▶ **Instructions for the task**
Below this line is a set of entries; quote exactly the lines from the line that contains "When a two-dimensional" to the line that contains "We ran SCAN", both lines included.

*** Opening of Dataset excerpts ***

Simulation summary

We ran PBE on FeMnGe4 in I422 (+2% (100) biaxial strain) and found that its density of states N(E) averaged over approximately E_F ± 0.2 eV is 0.566 states/eV per atom, its spin polarization around the Fermi energy is -27.59 % and its maximum spin magnetic moment on a single atom is 1.524 Bohr magnetons.
When a two-dimensional structure of ReMoSe4 is calculated with PBE, the density of states N(E) averaged over approximately E_F ± 0.2 eV is 0.480 states/eV per atom.
We ran PBEsol on NaCl-type vanadium monohydride and found that its density of states N(E) averaged over approximately E_F ± 0.2 eV is 0.777 states/eV per atom and its avg. Fermi velocity v_F is 3.100 10⁵ m/s.
We ran rev-vdW-DF2 on PbWS2Se2 in P2/m (+1.6% uniaxial strain along [001], other dimensions held) (remark: doubtful) and found that its density of states N(E) averaged over approximately E_F ± 0.2 eV is 0.348 states/eV per atom.
We ran SCAN on WTaSe4 in P-6m2 and found that its density of states N(E) averaged over approximately E_F ± 0.2 eV is 0.417 states/eV per atom.
When BiHg2Cl in R3m is calculated with r2SCAN, the density of states N(E) averaged over approximately E_F ± 0.2 eV is 0.185 states/eV per atom and the avg. Fermi velocity v_F is 3.313 10⁵ m/s.
We ran GFN1-xTB (tight binding) on TaSi3C2Ge2 in P3m1 and found that its density of states N(E) averaged over approximately E_F ± 0.2 eV is 0.524 states/eV per atom.
We ran AM05 on rock-salt lanthanum monosulfide in Fm-3m (external pressure of 6 GPa) and found that its density of states N(E) averaged over approximately E_F ± 0.2 eV is 0.513 states/eV per atom and its avg. Fermi velocity v_F is 7.567 10⁵ m/s.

We ran HSE06 ΔSCF on a Si atom (bonded to 1 F at 1.59 Å and 3 C at 1.86 to 1.87 Å; bonded to the added F; 0.3 Å into the 4H-SiC from the interface) at a Si dangling bond (backed by three C) with added F (charge 0; 0.5 Å into the amorphous SiO2 from the interface) in a stack of SiO$_2$/4H-SiC(1$\bar{1}$00) (remark: atoms' shifts narrowly missed their lab check; one small model of the interface; the frozen core made Si's shifts 12% too large in test molecules) and found that its defect-induced shift in the Si 2p binding energy of the same atom is 0.90 eV.
When a Si atom (bonded to 4 O at 1.60 to 1.63 Å; 5.1 Å into the amorphous SiO2 from the interface) in a stack of amorphous SiO$_2$ film on a β-Ga$_2$O$_3$(010) substrate is calculated with r2SCAN ΔSCF on HSE06 geometries (remark: atoms' shifts narrowly missed their lab check; one small model of the interface; the frozen core made Si's shifts 12% too large in test molecules), the Si 2p chemical shift from the average binding energy in the bulk-like region of the amorphous SiO$_2$ is 0.17 eV.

Simulation summary

| Formula | Space group | Method | Remark | Magneto-crystalline anisotropy energy (MAE) per volume (positive values favour an easy axis) [MJ/m³] | Orbital contribution to the magnetic moment of the most magnetic element [μ_B] | Mixing energy relative to FePd<sub>3</sub> and FePt<sub>3</sub> in the Pm-3m structure [meV/atom] | Hill-averaged Poisson ratio | Longitudinal wave velocity of the polycrystalline aggregate [km s⁻¹] | v<sub>t</sub> (polycrystal) [km s⁻¹] |
|---|---|---|---|---|---|---|---|---|---|
| Fe<sub>2</sub>Pd<sub>3</sub>Pt<sub>3</sub> | Fmmm, orthorhombic | LDA | not the ground state | -3.424 | 0.084 | -12.97 | 0.330 | 4.951 | 2.494 |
r2SCAN+rVV10 gives BiAs2S4 (P1) (remark: no self-trapped carrier was found) a hole self-trapping energy of 0.00 eV. r2SCAN+rVV10 gives zinc-blende GaN (F-43m) (remark: no self-trapped carrier was found) a hole self-trapping energy of 0.00 eV. r2SCAN+rVV10 gives paraelectric thiourea (CH4N2S) (remark: no self-trapped carrier was found) a hole self-trapping energy of 0.00 eV. r2SCAN meta-GGA predicts that MgTa2O6 (P42/mnm) has a hole self-trapping energy of 0.43 eV and a depth of the in-gap state of the self-trapped hole of 1.83 eV. r2SCAN meta-GGA gives CaWO4 (P2/c) a hole self-trapping energy of 0.807 eV and a depth of the in-gap state of the self-trapped hole of 2.15 eV. r2SCAN meta-GGA gives ZrGe2O6 (P42/mnm) a hole self-trapping energy of 0.347 eV and a depth of the in-gap state of the self-trapped hole of 1.62 eV. r2SCAN meta-GGA gives RbPbAsO4 (Pnma) a hole self-trapping energy of 0.733 eV and a depth of the in-gap state of the self-trapped hole of 2.49 eV. r2SCAN+rVV10 predicts that Cs2GaF5 (Pnma) has a hole self-trapping energy of 1.632 eV and a depth of the in-gap state of the self-trapped hole of 4.26 eV. r2SCAN+rVV10 gives SrGaAlSe4 (P4/nbm) (remark: no self-trapped carrier was found) a hole self-trapping energy of 0.00 eV. r2SCAN meta-GGA predicts that AgZn2AlSe4 (I-42m) (remark: no self-trapped carrier was found) has a hole self-trapping energy of 0.00 eV. r2SCAN meta-GGA predicts that PbB2Se4 (I422) (remark: no self-trapped carrier was found) has a hole self-trapping energy of 0.00 eV. r2SCAN meta-GGA gives HfSi2O6 (C2/c) a hole self-trapping energy of 1.115 eV and a depth of the in-gap state of the self-trapped hole of 2.78 eV. r2SCAN meta-GGA gives Ba2TiSi2O8 (P4bm) a hole self-trapping energy of 0.80 eV and a depth of the in-gap state of the self-trapped hole of 2.08 eV. r2SCAN+rVV10 predicts that Mg2Cd3TeS4 (I-4m2) (remark: no self-trapped carrier was found) has a hole self-trapping energy of 0.00 eV. r2SCAN+rVV10 gives CuMgInTe3 (Cm) (remark: no self-trapped carrier was found) a hole self-trapping energy of 0.00 eV. r2SCAN meta-GGA gives BaMg2O3 (Cmc21) a hole self-trapping energy of 0.552 eV and a depth of the in-gap state of the self-trapped hole of 1.49 eV. r2SCAN meta-GGA gives CuBSeS (I212121) (remark: no self-trapped carrier was found) a hole self-trapping energy of 0.00 eV. r2SCAN+rVV10 gives ZnBe2Se3 (Cc) (remark: no self-trapped carrier was found) a hole self-trapping energy of 0.00 eV. r2SCAN meta-GGA gives diopside (CaMgSi2O6) a hole self-trapping energy of 0.915 eV and a depth of the in-gap state of the self-trapped hole of 2.33 eV. r2SCAN meta-GGA predicts that MgZn4Se5 (I-4) (remark: no self-trapped carrier was found) has a hole self-trapping energy of 0.00 eV. r2SCAN+rVV10 predicts that Cu2MgSnTe4 (I-42m) (remark: no self-trapped carrier was found) has a hole self-trapping energy of 0.00 eV. r2SCAN meta-GGA gives LuBi2O4I (P4/mmm) (remark: no self-trapped carrier was found) a hole self-trapping energy of 0.00 eV. r2SCAN meta-GGA predicts that RbDyHgTe3 (Cmcm) (remark: no self-trapped carrier was found) has a hole self-trapping energy of 0.00 eV. r2SCAN meta-GGA gives Zn3TeS2 (Cc) (remark: no self-trapped carrier was found) a hole self-trapping energy of 0.00 eV.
formula, space group, system, theory, remark, result
Ba5Sb4, P21/c, "Pb substituting for Sb (7-fold site), 1 in 16", HSE06, -, calculated largest E_g near the Fermi energy 0.605 eV; calculated E_LUMO − E_HOMO 0.605 eV; total magnetic moment per cell 1 Bohr magnetons
LaYSc₂O₆ (lanthanum yttrium scandium oxide), Pmn2₁, -, MACE-MPA-0 (machine-learned potential), -, bulk modulus K 155 GPa
PdTl2F6, Fm-3m, -, r2SCAN0, -, calculated largest E_g near the Fermi energy 3.991 eV; calculated E_LUMO − E_HOMO 3.991 eV
YHf4Ru5, P4/mmm, -, r2SCAN, -, cell length a 3.254 Å; cell length c 16.41 Å; ρ_calc 12.50 g/cm3; mean nearest-neighbour (NN) spacing 2.788 Å; shortest nearest-neighbor distance 2.740 Å
W₂SeTe₃, Cm, -, optB88-vdW, doubtful: it includes the strain energy of another functional's geometry, formation enthalpy -0.04 eV per atom
Zr3GaN, Cmcm, "(110) surface, 12.9 Å film", vdW-DF3-opt2, -, calculated VBM–CBM gap 0.00 eV
MoVSeTe₃, C2/m, "2D form, 4 ML", HSE06, -, electronic density of states near the Fermi level (within about 0.2 eV) 0.395 states/eV per atom
Ti₅ZnSb₂ (titanium zinc antimonide), I4/mcm, -, PET-OMAD-S (machine-learned potential), -, c44 41.71 GPa; Poisson's ratio (Voigt–Reuss–Hill average) 0.291; v_L (polycrystal) 5.406 km s⁻¹; polycrystalline transverse sound velocity 2.935 km s⁻¹; θ_D from the mean sound velocity 378.4 K
LaBrI₂, Cmcm, "2D form, 2 ML", rVV10, -, electron affinity (EA) 4.06 eV
Ti₂W₂CN, I4̄m2, -, r2SCAN, -, formation enthalpy -0.63 eV per atom
Au8ZnAl2, P-1, -, r2SCAN+SOC, doubtful: it includes the strain energy of another functional's geometry, formation enthalpy -0.24 eV per atom
Y₂SiSe(112̄0) surface, R3̄m, film 12.1 angstroms in thickness, r2SCAN, -, calculated VBM–CBM gap 0.00 eV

*** Close of Dataset excerpts ***

▶ **Output below**
When a two-dimensional structure of ReMoSe4 is calculated with PBE, the density of states N(E) averaged over approximately E_F ± 0.2 eV is 0.480 states/eV per atom.
We ran PBEsol on NaCl-type vanadium monohydride and found that its density of states N(E) averaged over approximately E_F ± 0.2 eV is 0.777 states/eV per atom and its avg. Fermi velocity v_F is 3.100 10⁵ m/s.
We ran rev-vdW-DF2 on PbWS2Se2 in P2/m (+1.6% uniaxial strain along [001], other dimensions held) (remark: doubtful) and found that its density of states N(E) averaged over approximately E_F ± 0.2 eV is 0.348 states/eV per atom.
We ran SCAN on WTaSe4 in P-6m2 and found that its density of states N(E) averaged over approximately E_F ± 0.2 eV is 0.417 states/eV per atom.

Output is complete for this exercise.